### TASK OBJECTIVE
Reproduce, exactly and in full, only the lines below from the one containing "amorphous Si59Fe36B5 oxynitride with 50% N" through the one containing "E_form: -2.64 eV atom⁻¹".

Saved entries
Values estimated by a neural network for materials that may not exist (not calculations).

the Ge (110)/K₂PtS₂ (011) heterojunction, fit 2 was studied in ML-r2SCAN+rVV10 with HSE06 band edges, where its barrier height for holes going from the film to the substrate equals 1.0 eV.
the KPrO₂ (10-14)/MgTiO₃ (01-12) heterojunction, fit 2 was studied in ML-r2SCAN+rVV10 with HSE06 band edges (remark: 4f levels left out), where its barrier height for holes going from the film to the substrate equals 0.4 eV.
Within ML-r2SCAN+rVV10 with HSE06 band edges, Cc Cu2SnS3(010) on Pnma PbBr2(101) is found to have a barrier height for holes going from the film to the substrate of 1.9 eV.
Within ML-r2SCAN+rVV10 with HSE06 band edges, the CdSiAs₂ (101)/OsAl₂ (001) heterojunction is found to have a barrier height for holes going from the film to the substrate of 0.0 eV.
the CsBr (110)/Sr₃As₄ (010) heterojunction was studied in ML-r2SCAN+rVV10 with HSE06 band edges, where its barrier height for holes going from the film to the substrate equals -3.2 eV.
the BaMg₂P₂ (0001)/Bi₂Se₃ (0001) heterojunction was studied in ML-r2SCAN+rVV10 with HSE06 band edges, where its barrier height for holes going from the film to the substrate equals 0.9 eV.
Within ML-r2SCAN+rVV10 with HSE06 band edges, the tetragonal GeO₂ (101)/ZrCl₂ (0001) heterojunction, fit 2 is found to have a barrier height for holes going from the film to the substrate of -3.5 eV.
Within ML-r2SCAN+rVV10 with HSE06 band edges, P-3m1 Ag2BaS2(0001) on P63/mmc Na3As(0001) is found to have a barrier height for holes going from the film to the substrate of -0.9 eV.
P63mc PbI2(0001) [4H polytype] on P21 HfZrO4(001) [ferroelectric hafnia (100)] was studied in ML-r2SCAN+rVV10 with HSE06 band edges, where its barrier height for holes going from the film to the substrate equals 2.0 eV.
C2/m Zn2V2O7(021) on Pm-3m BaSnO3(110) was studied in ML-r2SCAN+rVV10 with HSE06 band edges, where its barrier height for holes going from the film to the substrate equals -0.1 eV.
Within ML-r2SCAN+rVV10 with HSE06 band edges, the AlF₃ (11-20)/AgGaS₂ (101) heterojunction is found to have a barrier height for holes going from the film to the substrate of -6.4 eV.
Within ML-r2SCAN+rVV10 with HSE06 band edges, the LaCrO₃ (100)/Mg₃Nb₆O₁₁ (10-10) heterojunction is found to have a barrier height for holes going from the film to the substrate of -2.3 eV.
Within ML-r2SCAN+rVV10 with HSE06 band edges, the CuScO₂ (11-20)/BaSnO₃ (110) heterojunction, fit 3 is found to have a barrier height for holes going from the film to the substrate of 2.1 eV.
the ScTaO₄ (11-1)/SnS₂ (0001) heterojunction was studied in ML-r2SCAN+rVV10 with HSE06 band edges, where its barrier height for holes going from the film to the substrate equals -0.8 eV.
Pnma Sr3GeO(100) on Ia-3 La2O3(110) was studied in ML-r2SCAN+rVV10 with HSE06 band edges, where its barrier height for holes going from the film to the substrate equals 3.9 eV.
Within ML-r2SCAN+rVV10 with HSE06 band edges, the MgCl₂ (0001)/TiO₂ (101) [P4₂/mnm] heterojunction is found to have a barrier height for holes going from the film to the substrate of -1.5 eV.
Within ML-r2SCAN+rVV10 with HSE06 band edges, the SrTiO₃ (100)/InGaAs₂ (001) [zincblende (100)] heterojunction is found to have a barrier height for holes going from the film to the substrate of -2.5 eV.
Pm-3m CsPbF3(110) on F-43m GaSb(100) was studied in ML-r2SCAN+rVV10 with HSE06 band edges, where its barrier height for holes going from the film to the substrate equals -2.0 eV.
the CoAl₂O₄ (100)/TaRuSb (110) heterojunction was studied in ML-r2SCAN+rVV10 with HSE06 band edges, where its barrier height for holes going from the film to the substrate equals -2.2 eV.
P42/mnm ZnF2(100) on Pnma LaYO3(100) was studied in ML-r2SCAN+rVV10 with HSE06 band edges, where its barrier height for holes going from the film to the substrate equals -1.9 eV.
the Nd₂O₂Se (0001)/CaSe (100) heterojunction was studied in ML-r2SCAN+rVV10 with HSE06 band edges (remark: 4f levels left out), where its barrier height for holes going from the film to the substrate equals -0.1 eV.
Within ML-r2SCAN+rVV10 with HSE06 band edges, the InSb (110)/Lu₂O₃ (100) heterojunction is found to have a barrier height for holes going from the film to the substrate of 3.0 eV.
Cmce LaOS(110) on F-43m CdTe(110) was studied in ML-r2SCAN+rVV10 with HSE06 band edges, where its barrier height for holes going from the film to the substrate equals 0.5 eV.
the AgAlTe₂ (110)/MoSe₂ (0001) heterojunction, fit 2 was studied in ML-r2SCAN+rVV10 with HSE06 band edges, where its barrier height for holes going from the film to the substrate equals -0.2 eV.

==

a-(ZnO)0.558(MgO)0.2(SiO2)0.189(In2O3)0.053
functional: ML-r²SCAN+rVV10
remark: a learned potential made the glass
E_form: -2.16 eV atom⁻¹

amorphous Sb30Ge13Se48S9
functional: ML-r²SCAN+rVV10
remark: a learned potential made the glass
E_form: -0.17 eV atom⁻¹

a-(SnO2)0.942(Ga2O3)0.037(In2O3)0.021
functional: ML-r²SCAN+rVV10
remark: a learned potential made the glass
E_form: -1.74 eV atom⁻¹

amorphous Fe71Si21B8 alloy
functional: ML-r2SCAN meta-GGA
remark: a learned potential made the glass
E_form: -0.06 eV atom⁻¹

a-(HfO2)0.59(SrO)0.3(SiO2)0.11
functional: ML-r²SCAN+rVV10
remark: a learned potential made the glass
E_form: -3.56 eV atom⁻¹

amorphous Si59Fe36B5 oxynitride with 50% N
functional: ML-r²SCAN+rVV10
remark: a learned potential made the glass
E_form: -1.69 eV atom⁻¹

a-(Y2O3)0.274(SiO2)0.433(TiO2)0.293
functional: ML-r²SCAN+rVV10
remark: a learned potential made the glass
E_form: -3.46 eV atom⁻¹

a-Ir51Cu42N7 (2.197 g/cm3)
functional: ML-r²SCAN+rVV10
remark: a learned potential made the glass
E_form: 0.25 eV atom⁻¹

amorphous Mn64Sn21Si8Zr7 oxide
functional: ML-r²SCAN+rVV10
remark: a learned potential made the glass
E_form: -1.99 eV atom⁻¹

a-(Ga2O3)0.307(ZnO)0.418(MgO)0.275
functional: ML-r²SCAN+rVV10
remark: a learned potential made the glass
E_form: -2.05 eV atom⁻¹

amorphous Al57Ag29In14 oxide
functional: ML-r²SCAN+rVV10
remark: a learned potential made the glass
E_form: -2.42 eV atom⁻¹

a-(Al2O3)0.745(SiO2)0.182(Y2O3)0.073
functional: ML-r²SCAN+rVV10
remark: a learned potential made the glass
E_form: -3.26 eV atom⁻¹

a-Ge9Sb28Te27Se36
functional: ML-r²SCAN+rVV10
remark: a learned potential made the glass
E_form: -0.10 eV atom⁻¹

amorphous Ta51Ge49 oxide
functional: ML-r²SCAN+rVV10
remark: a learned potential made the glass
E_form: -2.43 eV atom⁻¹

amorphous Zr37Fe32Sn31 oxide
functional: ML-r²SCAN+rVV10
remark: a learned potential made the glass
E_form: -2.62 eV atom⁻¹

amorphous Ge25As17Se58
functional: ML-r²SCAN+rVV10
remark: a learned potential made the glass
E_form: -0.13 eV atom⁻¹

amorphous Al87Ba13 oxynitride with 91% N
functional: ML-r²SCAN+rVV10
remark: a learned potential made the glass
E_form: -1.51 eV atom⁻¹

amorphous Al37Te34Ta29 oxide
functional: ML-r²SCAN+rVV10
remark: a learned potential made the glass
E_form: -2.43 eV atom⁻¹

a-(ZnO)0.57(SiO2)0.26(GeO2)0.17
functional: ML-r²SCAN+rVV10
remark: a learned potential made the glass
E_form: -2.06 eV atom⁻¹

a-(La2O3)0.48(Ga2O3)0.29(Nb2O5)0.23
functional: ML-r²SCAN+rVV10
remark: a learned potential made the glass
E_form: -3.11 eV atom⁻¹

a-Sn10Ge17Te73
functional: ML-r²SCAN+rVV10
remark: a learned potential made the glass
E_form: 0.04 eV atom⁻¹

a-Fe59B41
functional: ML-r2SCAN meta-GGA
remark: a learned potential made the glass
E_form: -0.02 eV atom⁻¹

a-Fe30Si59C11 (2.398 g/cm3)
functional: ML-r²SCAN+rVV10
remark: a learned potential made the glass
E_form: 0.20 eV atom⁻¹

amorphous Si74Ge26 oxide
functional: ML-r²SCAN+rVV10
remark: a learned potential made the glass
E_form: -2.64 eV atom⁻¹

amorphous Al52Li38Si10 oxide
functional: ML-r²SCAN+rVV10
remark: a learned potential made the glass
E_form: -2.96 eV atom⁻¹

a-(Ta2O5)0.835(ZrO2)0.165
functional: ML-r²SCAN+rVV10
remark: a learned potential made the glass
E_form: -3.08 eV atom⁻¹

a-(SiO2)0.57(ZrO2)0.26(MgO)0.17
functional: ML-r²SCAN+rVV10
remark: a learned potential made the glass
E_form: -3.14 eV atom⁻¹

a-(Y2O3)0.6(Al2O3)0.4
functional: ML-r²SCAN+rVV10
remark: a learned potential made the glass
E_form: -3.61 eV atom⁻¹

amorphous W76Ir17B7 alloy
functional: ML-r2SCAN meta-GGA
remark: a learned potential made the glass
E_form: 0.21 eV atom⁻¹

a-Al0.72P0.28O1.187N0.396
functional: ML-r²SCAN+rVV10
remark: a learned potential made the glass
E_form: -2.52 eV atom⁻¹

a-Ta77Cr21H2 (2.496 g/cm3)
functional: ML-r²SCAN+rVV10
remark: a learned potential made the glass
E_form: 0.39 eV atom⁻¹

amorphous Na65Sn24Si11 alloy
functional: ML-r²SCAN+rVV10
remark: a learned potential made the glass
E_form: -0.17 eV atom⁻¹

...

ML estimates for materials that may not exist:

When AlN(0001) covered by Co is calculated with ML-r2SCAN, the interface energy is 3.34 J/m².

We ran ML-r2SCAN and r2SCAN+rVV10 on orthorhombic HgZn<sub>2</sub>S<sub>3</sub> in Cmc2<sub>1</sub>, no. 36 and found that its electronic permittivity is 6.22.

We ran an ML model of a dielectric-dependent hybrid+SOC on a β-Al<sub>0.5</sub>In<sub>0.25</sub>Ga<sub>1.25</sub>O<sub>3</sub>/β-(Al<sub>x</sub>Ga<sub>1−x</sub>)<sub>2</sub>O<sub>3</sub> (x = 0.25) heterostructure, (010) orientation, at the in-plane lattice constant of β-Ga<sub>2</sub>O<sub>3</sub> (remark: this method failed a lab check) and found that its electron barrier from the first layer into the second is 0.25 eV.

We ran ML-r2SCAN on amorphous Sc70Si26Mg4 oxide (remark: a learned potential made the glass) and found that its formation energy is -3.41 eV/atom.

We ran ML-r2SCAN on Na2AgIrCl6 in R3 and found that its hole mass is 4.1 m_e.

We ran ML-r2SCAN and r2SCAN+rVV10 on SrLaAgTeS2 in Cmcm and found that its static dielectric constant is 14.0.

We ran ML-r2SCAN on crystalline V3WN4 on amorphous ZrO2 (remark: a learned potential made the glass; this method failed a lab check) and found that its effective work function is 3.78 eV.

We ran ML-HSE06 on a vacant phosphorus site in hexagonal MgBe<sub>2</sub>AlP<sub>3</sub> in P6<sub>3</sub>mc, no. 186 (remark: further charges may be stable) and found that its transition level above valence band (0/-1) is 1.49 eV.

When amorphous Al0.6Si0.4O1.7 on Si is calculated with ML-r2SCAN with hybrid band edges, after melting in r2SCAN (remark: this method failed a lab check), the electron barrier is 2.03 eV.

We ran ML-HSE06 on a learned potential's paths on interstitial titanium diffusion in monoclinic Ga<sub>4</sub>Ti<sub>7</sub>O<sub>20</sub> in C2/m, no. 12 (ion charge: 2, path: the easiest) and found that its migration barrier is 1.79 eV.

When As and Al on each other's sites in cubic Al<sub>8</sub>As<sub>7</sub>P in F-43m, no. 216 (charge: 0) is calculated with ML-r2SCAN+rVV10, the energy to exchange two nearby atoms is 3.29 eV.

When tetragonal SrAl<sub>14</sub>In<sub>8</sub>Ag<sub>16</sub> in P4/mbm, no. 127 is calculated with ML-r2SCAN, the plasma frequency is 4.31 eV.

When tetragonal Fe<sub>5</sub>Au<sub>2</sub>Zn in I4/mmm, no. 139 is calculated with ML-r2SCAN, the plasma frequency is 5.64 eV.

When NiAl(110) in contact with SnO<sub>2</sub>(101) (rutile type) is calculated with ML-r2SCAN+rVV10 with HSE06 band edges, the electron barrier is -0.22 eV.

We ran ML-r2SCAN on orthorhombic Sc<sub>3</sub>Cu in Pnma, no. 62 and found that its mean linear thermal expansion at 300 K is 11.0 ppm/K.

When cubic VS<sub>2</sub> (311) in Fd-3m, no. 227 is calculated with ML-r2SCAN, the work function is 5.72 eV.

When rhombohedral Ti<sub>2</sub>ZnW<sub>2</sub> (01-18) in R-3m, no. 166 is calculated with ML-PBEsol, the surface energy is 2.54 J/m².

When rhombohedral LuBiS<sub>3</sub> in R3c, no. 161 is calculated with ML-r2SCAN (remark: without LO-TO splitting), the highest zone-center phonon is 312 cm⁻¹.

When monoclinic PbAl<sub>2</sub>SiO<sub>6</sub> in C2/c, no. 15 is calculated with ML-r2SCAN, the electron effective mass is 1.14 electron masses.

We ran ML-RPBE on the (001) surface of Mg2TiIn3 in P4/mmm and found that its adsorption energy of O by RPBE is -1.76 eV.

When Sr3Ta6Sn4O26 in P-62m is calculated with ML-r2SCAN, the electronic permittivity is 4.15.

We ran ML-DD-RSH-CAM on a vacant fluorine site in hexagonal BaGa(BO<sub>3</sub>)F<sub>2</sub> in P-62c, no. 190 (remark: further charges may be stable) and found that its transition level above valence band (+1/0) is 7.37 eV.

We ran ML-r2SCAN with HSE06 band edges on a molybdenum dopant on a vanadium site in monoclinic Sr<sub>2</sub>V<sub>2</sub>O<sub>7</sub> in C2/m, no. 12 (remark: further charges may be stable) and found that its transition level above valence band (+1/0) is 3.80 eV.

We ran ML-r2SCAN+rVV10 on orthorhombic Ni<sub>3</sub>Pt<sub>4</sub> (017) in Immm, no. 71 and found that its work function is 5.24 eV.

### ANSWER AREA
amorphous Si59Fe36B5 oxynitride with 50% N
functional: ML-r²SCAN+rVV10
remark: a learned potential made the glass
E_form: -1.69 eV atom⁻¹

a-(Y2O3)0.274(SiO2)0.433(TiO2)0.293
functional: ML-r²SCAN+rVV10
remark: a learned potential made the glass
E_form: -3.46 eV atom⁻¹

a-Ir51Cu42N7 (2.197 g/cm3)
functional: ML-r²SCAN+rVV10
remark: a learned potential made the glass
E_form: 0.25 eV atom⁻¹

amorphous Mn64Sn21Si8Zr7 oxide
functional: ML-r²SCAN+rVV10
remark: a learned potential made the glass
E_form: -1.99 eV atom⁻¹

a-(Ga2O3)0.307(ZnO)0.418(MgO)0.275
functional: ML-r²SCAN+rVV10
remark: a learned potential made the glass
E_form: -2.05 eV atom⁻¹

amorphous Al57Ag29In14 oxide
functional: ML-r²SCAN+rVV10
remark: a learned potential made the glass
E_form: -2.42 eV atom⁻¹

a-(Al2O3)0.745(SiO2)0.182(Y2O3)0.073
functional: ML-r²SCAN+rVV10
remark: a learned potential made the glass
E_form: -3.26 eV atom⁻¹

a-Ge9Sb28Te27Se36
functional: ML-r²SCAN+rVV10
remark: a learned potential made the glass
E_form: -0.10 eV atom⁻¹

amorphous Ta51Ge49 oxide
functional: ML-r²SCAN+rVV10
remark: a learned potential made the glass
E_form: -2.43 eV atom⁻¹

amorphous Zr37Fe32Sn31 oxide
functional: ML-r²SCAN+rVV10
remark: a learned potential made the glass
E_form: -2.62 eV atom⁻¹

amorphous Ge25As17Se58
functional: ML-r²SCAN+rVV10
remark: a learned potential made the glass
E_form: -0.13 eV atom⁻¹

amorphous Al87Ba13 oxynitride with 91% N
functional: ML-r²SCAN+rVV10
remark: a learned potential made the glass
E_form: -1.51 eV atom⁻¹

amorphous Al37Te34Ta29 oxide
functional: ML-r²SCAN+rVV10
remark: a learned potential made the glass
E_form: -2.43 eV atom⁻¹

a-(ZnO)0.57(SiO2)0.26(GeO2)0.17
functional: ML-r²SCAN+rVV10
remark: a learned potential made the glass
E_form: -2.06 eV atom⁻¹

a-(La2O3)0.48(Ga2O3)0.29(Nb2O5)0.23
functional: ML-r²SCAN+rVV10
remark: a learned potential made the glass
E_form: -3.11 eV atom⁻¹

a-Sn10Ge17Te73
functional: ML-r²SCAN+rVV10
remark: a learned potential made the glass
E_form: 0.04 eV atom⁻¹

a-Fe59B41
functional: ML-r2SCAN meta-GGA
remark: a learned potential made the glass
E_form: -0.02 eV atom⁻¹

a-Fe30Si59C11 (2.398 g/cm3)
functional: ML-r²SCAN+rVV10
remark: a learned potential made the glass
E_form: 0.20 eV atom⁻¹

amorphous Si74Ge26 oxide
functional: ML-r²SCAN+rVV10
remark: a learned potential made the glass
E_form: -2.64 eV atom⁻¹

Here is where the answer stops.